**What the exercise asks:**
Give an exact copy of the lines from the beginning of the listing below to the "coverages) = 11.4" line, inclusive.

START Source material

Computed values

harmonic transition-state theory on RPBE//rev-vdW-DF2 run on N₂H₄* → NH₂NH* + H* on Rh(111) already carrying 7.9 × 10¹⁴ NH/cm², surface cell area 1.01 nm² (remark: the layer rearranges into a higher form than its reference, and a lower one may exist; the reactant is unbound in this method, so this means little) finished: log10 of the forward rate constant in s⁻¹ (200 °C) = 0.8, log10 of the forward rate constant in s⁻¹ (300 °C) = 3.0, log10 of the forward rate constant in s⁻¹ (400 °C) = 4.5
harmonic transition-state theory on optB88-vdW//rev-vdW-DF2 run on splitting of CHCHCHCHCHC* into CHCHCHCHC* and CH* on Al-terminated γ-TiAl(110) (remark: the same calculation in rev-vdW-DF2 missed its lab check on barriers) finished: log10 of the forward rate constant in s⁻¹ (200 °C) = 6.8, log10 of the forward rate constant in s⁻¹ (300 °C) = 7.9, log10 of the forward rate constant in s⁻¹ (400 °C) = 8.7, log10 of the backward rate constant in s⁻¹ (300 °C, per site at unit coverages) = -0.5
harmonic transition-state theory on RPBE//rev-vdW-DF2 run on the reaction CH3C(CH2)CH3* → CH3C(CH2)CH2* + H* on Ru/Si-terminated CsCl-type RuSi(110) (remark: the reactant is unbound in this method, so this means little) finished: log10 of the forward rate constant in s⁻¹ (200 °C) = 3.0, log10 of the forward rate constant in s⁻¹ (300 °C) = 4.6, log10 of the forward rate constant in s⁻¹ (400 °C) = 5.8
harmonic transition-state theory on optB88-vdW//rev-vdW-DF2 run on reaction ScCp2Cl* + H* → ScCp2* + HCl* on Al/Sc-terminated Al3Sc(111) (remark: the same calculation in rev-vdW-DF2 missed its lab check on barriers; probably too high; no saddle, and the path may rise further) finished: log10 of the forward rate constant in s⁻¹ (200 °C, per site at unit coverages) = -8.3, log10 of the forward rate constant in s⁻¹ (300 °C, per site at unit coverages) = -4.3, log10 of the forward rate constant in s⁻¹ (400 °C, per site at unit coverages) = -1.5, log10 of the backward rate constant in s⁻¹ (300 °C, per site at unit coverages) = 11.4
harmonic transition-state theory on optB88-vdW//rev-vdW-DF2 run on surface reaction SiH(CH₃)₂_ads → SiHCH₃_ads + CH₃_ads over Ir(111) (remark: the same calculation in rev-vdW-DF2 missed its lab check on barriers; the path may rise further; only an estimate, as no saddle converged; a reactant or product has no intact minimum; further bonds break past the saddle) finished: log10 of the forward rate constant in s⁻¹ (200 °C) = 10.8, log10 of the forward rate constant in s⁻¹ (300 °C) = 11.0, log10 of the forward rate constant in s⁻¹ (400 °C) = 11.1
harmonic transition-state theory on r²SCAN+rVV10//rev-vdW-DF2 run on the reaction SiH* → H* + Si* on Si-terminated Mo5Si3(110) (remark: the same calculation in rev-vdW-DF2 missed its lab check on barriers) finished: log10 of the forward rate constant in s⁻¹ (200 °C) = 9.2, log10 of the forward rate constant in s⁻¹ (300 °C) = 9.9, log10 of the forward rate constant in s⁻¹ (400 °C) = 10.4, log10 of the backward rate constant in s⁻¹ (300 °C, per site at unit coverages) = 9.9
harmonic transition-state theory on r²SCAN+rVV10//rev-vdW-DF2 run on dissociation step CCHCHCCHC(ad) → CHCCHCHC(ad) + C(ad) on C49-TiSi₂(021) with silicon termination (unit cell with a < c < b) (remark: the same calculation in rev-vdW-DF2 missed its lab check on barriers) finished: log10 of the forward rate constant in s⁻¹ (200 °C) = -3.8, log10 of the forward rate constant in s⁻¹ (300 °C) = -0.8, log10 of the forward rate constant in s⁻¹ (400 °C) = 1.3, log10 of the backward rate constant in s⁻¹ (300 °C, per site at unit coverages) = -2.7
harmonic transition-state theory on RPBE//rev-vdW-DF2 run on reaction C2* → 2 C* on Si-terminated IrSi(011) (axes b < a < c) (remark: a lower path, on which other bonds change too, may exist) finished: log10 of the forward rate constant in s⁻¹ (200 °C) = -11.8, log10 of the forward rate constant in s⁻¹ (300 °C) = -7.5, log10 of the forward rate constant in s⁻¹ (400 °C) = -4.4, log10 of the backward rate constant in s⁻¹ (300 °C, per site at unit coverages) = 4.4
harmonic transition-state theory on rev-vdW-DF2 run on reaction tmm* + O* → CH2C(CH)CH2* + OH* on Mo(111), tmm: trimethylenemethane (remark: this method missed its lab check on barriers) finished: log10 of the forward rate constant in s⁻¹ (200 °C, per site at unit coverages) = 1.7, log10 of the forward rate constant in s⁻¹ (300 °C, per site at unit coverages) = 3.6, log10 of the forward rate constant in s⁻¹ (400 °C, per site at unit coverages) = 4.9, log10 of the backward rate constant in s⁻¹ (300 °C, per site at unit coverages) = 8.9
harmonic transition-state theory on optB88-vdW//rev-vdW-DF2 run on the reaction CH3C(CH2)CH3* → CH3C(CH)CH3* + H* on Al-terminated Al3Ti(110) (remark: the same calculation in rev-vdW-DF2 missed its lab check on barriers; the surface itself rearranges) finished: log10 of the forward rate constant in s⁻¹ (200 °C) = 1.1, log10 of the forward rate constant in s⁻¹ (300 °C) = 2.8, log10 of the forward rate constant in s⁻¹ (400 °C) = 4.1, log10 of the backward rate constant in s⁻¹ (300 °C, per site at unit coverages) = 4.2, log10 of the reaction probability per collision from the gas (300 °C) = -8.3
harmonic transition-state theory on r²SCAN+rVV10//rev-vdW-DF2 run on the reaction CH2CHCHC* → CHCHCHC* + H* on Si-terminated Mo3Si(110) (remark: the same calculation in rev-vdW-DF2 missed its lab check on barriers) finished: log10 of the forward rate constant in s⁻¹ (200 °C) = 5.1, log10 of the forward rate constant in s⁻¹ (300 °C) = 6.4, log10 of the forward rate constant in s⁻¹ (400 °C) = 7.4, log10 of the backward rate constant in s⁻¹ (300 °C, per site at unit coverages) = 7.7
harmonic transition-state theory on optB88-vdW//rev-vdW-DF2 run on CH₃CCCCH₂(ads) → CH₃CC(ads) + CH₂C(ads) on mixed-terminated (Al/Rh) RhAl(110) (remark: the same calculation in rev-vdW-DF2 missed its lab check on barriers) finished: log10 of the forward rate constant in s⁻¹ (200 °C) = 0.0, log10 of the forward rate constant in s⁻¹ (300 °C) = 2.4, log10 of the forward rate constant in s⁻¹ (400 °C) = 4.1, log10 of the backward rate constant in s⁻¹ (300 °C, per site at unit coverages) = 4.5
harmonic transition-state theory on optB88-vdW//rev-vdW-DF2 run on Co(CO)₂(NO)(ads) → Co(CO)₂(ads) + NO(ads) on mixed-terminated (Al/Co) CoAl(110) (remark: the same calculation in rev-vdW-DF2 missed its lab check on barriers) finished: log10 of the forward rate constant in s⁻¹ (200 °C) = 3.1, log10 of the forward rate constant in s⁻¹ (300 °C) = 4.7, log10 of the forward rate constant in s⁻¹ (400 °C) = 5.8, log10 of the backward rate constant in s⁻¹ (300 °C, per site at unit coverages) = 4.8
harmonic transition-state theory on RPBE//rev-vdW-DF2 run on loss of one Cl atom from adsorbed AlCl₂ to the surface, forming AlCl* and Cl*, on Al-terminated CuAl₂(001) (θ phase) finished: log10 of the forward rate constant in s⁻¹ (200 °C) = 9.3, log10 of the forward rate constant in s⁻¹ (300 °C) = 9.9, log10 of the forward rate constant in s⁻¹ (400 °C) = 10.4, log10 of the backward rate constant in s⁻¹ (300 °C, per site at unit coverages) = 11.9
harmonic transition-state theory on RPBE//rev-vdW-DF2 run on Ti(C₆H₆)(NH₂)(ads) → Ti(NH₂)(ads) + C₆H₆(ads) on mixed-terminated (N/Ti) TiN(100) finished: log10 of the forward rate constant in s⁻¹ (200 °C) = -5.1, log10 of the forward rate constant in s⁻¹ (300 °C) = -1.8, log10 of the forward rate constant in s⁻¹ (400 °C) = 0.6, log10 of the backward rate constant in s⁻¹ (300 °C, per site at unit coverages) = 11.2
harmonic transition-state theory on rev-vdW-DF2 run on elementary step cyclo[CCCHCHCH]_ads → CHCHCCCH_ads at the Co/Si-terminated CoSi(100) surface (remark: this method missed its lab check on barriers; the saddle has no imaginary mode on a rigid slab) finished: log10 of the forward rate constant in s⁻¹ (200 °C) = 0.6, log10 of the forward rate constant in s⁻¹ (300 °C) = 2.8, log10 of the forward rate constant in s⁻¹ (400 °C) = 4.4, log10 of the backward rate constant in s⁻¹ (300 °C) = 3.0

END Source material

**Answer below:**
Computed values

harmonic transition-state theory on RPBE//rev-vdW-DF2 run on N₂H₄* → NH₂NH* + H* on Rh(111) already carrying 7.9 × 10¹⁴ NH/cm², surface cell area 1.01 nm² (remark: the layer rearranges into a higher form than its reference, and a lower one may exist; the reactant is unbound in this method, so this means little) finished: log10 of the forward rate constant in s⁻¹ (200 °C) = 0.8, log10 of the forward rate constant in s⁻¹ (300 °C) = 3.0, log10 of the forward rate constant in s⁻¹ (400 °C) = 4.5
harmonic transition-state theory on optB88-vdW//rev-vdW-DF2 run on splitting of CHCHCHCHCHC* into CHCHCHCHC* and CH* on Al-terminated γ-TiAl(110) (remark: the same calculation in rev-vdW-DF2 missed its lab check on barriers) finished: log10 of the forward rate constant in s⁻¹ (200 °C) = 6.8, log10 of the forward rate constant in s⁻¹ (300 °C) = 7.9, log10 of the forward rate constant in s⁻¹ (400 °C) = 8.7, log10 of the backward rate constant in s⁻¹ (300 °C, per site at unit coverages) = -0.5
harmonic transition-state theory on RPBE//rev-vdW-DF2 run on the reaction CH3C(CH2)CH3* → CH3C(CH2)CH2* + H* on Ru/Si-terminated CsCl-type RuSi(110) (remark: the reactant is unbound in this method, so this means little) finished: log10 of the forward rate constant in s⁻¹ (200 °C) = 3.0, log10 of the forward rate constant in s⁻¹ (300 °C) = 4.6, log10 of the forward rate constant in s⁻¹ (400 °C) = 5.8
harmonic transition-state theory on optB88-vdW//rev-vdW-DF2 run on reaction ScCp2Cl* + H* → ScCp2* + HCl* on Al/Sc-terminated Al3Sc(111) (remark: the same calculation in rev-vdW-DF2 missed its lab check on barriers; probably too high; no saddle, and the path may rise further) finished: log10 of the forward rate constant in s⁻¹ (200 °C, per site at unit coverages) = -8.3, log10 of the forward rate constant in s⁻¹ (300 °C, per site at unit coverages) = -4.3, log10 of the forward rate constant in s⁻¹ (400 °C, per site at unit coverages) = -1.5, log10 of the backward rate constant in s⁻¹ (300 °C, per site at unit coverages) = 11.4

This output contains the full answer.